Task details —
Range to reproduce from the entries below: the line with "In24MoSi23O72 & C2", the line with "ordered Sr4Ta0.25Nb0.75CoO8 &", and every line in between. Give them exactly and give nothing else.

[Saved entries]
--- START ---

formula & symmetry & system & theory & heat capacity weighted anharmonic linewidth percent of frequency \\
\hline
Gd2Se2S & R-3m & absolute temperature 300 K & ML-r2SCAN+rVV10 & 1.95 \\
LiTlSe2 & I-42d & absolute temperature 300 K & ML-r2SCAN+rVV10 & 2.17 \\
Ba2YBiO5 & P21/c & absolute temperature 300 K & ML-r2SCAN+U & 4.17 \\
ZnCoGaO4 & Imma & absolute temperature 300 K & ML-r2SCAN+U & 0.76 \\
In24MoSi23O72 & C2 & absolute temperature 300 K & ML-r2SCAN meta-GGA & 2.66 \\
CsGd(SO4)2 & P63/mmc & absolute temperature 300 K & ML-r2SCAN meta-GGA & 4.34 \\
La2Mg2O3Se2 & P42/m & absolute temperature 300 K & ML-r2SCAN meta-GGA & 1.98 \\
SrAgSF & P4/nmm & absolute temperature 300 K & ML-r2SCAN meta-GGA & 6.89 \\
PdGeSe3 & C2/m & absolute temperature 300 K & ML-r2SCAN+rVV10 & 0.81 \\
ordered Sr4Ta0.25Nb0.75CoO8 & Cmmm & absolute temperature 300 K & ML-r2SCAN+U & 2.66 \\
Ge3As4O12 & I-43d & absolute temperature 300 K & ML-r2SCAN meta-GGA & 2.68 \\
InCe(PO4)2 & C2/m & absolute temperature 300 K & ML-r2SCAN+U & 2.05 \\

--- END ---

The completed task —
In24MoSi23O72 & C2 & absolute temperature 300 K & ML-r2SCAN meta-GGA & 2.66 \\
CsGd(SO4)2 & P63/mmc & absolute temperature 300 K & ML-r2SCAN meta-GGA & 4.34 \\
La2Mg2O3Se2 & P42/m & absolute temperature 300 K & ML-r2SCAN meta-GGA & 1.98 \\
SrAgSF & P4/nmm & absolute temperature 300 K & ML-r2SCAN meta-GGA & 6.89 \\
PdGeSe3 & C2/m & absolute temperature 300 K & ML-r2SCAN+rVV10 & 0.81 \\
ordered Sr4Ta0.25Nb0.75CoO8 & Cmmm & absolute temperature 300 K & ML-r2SCAN+U & 2.66 \\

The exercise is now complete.